=== Action item ===
Your answer should consist only of the lines below from the one with "Q: What does DFT (r2SCAN) give for Ti6PdAu" through the one with "Task: estimate the r2SCAN+rVV10 result for CsScIn2Br6", copied exactly.

=== Study material ===
Computed values

Q: What does DFT (r2SCAN) give for Ir₂ZrCa (space group No. 123)?
A: The average Bader volume of Ca is 12.5 Å^3, the average Bader volume of Zr is 11.9 Å^3 and the average Bader volume of Ir is 25.5 Å^3.

Q: What does DFT (r2SCAN) give for Sn₄PtCa (space group No. 11)?
A: The average Bader volume of Ca is 15.4 Å^3, the average Bader volume of Pt is 25.5 Å^3 and the average Bader volume of Sn is 27.1 Å^3.

Q: What does DFT (r2SCAN) give for Ga₂Sc (space group No. 74)?
A: The average Bader volume of Sc is 12.3 Å^3 and the average Bader volume of Ga is 20.4 Å^3.

Task: estimate the DFT (r2SCAN) result for Pt₅Y₂B (space group No. 8).
Answer: average Bader volume of Y 14.2 Å^3, average Bader volume of Pt 22.0 Å^3 and average Bader volume of B 6.4 Å^3

Task: estimate the DFT (r2SCAN) result for InAg₃Sr (space group No. 8).
Answer: average Bader volume of Sr 20.6 Å^3, average Bader volume of Ag 24.8 Å^3 and average Bader volume of In 26.9 Å^3

Q: What does DFT (r2SCAN) give for InPdTi (space group No. 63)?
A: The average Bader volume of Ti is 12.4 Å^3, the average Bader volume of Pd is 19.6 Å^3 and the average Bader volume of In is 20.3 Å^3.

Q: What does r2SCAN+rVV10 give for C14H10Br3N5O4 (space group P-1)?
A: The average Bader volume of C is 8.8 Å^3, the average Bader volume of H is 3.5 Å^3, the average Bader volume of O is 17.6 Å^3, the average Bader volume of N is 14.4 Å^3 and the average Bader volume of Br is 34.3 Å^3.

Q: What does r2SCAN+rVV10 give for TiHgCs₂S₄ (space group No. 70)?
A: The average Bader volume of Cs is 38.8 Å^3, the average Bader volume of Hg is 24.9 Å^3, the average Bader volume of Ti is 9.9 Å^3 and the average Bader volume of S is 35.3 Å^3.

Q: What does r2SCAN+rVV10 give for AgICl₅ (space group No. 2)?
A: The average Bader volume of Ag is 17.1 Å^3, the average Bader volume of I is 26.2 Å^3 and the average Bader volume of Cl is 30.1 Å^3.

Q: What does DFT (r2SCAN) give for Ti6PdAu (space group Pm-3)?
A: The average Bader volume of Ti is 12.9 Å^3, the average Bader volume of Pd is 25.9 Å^3 and the average Bader volume of Au is 27.4 Å^3.

Task: estimate the r2SCAN+rVV10 result for Hg₂RbCl₅ (space group No. 11).
Answer: average Bader volume of Rb 29.4 Å^3, average Bader volume of Hg 23.2 Å^3 and average Bader volume of Cl 30.4 Å^3

Q: What does r2SCAN+rVV10 give for Re₂KO₄F₇ (space group No. 13)?
A: The average Bader volume of K is 18.5 Å^3, the average Bader volume of Re is 8.9 Å^3, the average Bader volume of O is 15.2 Å^3 and the average Bader volume of F is 13.5 Å^3.

Task: estimate the r2SCAN+rVV10 result for CsScIn2Br6 (space group P21/c).
Answer: average Bader volume of Cs 41.1 Å^3, average Bader volume of Sc 10.4 Å^3, average Bader volume of In 32.6 Å^3 and average Bader volume of Br 37.9 Å^3

Task: estimate the r2SCAN+U result for ScCuAgCl₆ (space group No. 15).
Answer: average Bader volume of Ag 20.1 Å^3, average Bader volume of Cu 10.8 Å^3, average Bader volume of Sc 9.7 Å^3 and average Bader volume of Cl 28.0 Å^3

Q: What does DFT (r2SCAN) give for Ca2GaAl (space group P4/mmm)?
A: The average Bader volume of Ca is 14.9 Å^3, the average Bader volume of Ga is 34.1 Å^3 and the average Bader volume of Al is 35.8 Å^3.

Q: What does DFT (r2SCAN) give for Ni₂Sb (space group No. 129)?
A: The average Bader volume of Ni is 11.8 Å^3 and the average Bader volume of Sb is 19.3 Å^3.

Q: What does DFT (r2SCAN) give for NbPrBa₂O₆ (space group No. 14)?
A: The average Bader volume of Ba is 23.6 Å^3, the average Bader volume of Pr is 16.6 Å^3, the average Bader volume of Nb is 8.9 Å^3 and the average Bader volume of O is 14.6 Å^3.

Q: What does DFT (r2SCAN) give for Ti5Ta4Nb2 (space group P-1)?
A: The average Bader volume of Ti is 14.2 Å^3, the average Bader volume of Ta is 20.9 Å^3 and the average Bader volume of Nb is 20.1 Å^3.

Q: What does DFT (r2SCAN) give for Sn₅Pt₃Ca₂ (space group No. 36)?
A: The average Bader volume of Ca is 13.6 Å^3, the average Bader volume of Pt is 26.6 Å^3 and the average Bader volume of Sn is 22.6 Å^3.

Q: What does r2SCAN+rVV10 give for PuCuRbTe₃ (space group No. 63)?
A: The average Bader volume of Rb is 28.6 Å^3, the average Bader volume of Cu is 16.4 Å^3, the average Bader volume of Pu is 21.5 Å^3 and the average Bader volume of Te is 43.5 Å^3.

Task: estimate the r2SCAN+rVV10 result for La₄SbAsS₂ (space group No. 10).
Answer: average Bader volume of La 23.3 Å^3, average Bader volume of Sb 40.6 Å^3, average Bader volume of As 35.2 Å^3 and average Bader volume of S 30.0 Å^3

Task: estimate the DFT (r2SCAN) result for CuRh₄Sc₅ (space group No. 123).
Answer: average Bader volume of Sc 10.4 Å^3, average Bader volume of Rh 23.3 Å^3 and average Bader volume of Cu 21.2 Å^3

Q: What does DFT (r2SCAN) give for AlZn₂La₆ (space group No. 71)?
A: The average Bader volume of La is 30.9 Å^3, the average Bader volume of Zn is 27.5 Å^3 and the average Bader volume of Al is 38.4 Å^3.

Q: What does r2SCAN+rVV10 give for SiF₄ (tetrafluorosilane) (space group No. 217)?
A: The average Bader volume of Si is 2.6 Å^3 and the average Bader volume of F is 16.7 Å^3.

Task: estimate the r2SCAN+rVV10 result for SrEuZnTe3 (space group Cmcm).
Answer: average Bader volume of Sr 21.2 Å^3, average Bader volume of Eu 21.3 Å^3, average Bader volume of Zn 16.7 Å^3 and average Bader volume of Te 45.3 Å^3

Q: What does DFT (r2SCAN) give for ScCu2Al2 (space group I4/mmm)?
A: The average Bader volume of Sc is 12.3 Å^3, the average Bader volume of Cu is 23.9 Å^3 and the average Bader volume of Al is 9.7 Å^3.

Q: What does DFT (r2SCAN) give for RaBeH4 (space group Ama2)?
A: The average Bader volume of Ra is 31.7 Å^3, the average Bader volume of Be is 2.2 Å^3 and the average Bader volume of H is 13.3 Å^3.

Q: What does DFT (r2SCAN) give for Li4TaNb3O12 (space group R3)?
A: The average Bader volume of Li is 3.1 Å^3, the average Bader volume of Ta is 9.2 Å^3, the average Bader volume of Nb is 9.1 Å^3 and the average Bader volume of O is 13.6 Å^3.

Q: What does r2SCAN+rVV10 give for Sc₂SbTe (space group No. 123)?
A: The average Bader volume of Sc is 12.3 Å^3, the average Bader volume of Sb is 38.5 Å^3 and the average Bader volume of Te is 37.2 Å^3.

Q: What does DFT (r2SCAN) give for Ni₅ScB₂ (space group No. 71)?
A: The average Bader volume of Sc is 10.1 Å^3, the average Bader volume of Ni is 11.2 Å^3 and the average Bader volume of B is 8.5 Å^3.

Q: What does r2SCAN+U+rVV10 give for (NH4)2Cu3(PO3F)4 (space group P21/c)?
A: The average Bader volume of N is 15.2 Å^3, the average Bader volume of H is 2.4 Å^3, the average Bader volume of Cu is 10.2 Å^3, the average Bader volume of P is 2.8 Å^3, the average Bader volume of O is 14.7 Å^3 and the average Bader volume of F is 15.3 Å^3.

Task: estimate the DFT (r2SCAN) result for IrCoFe₄ (space group No. 12).
Answer: average Bader volume of Fe 11.0 Å^3, average Bader volume of Co 11.9 Å^3 and average Bader volume of Ir 18.0 Å^3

=== Answer box ===
Q: What does DFT (r2SCAN) give for Ti6PdAu (space group Pm-3)?
A: The average Bader volume of Ti is 12.9 Å^3, the average Bader volume of Pd is 25.9 Å^3 and the average Bader volume of Au is 27.4 Å^3.

Task: estimate the r2SCAN+rVV10 result for Hg₂RbCl₅ (space group No. 11).
Answer: average Bader volume of Rb 29.4 Å^3, average Bader volume of Hg 23.2 Å^3 and average Bader volume of Cl 30.4 Å^3

Q: What does r2SCAN+rVV10 give for Re₂KO₄F₇ (space group No. 13)?
A: The average Bader volume of K is 18.5 Å^3, the average Bader volume of Re is 8.9 Å^3, the average Bader volume of O is 15.2 Å^3 and the average Bader volume of F is 13.5 Å^3.

Task: estimate the r2SCAN+rVV10 result for CsScIn2Br6 (space group P21/c).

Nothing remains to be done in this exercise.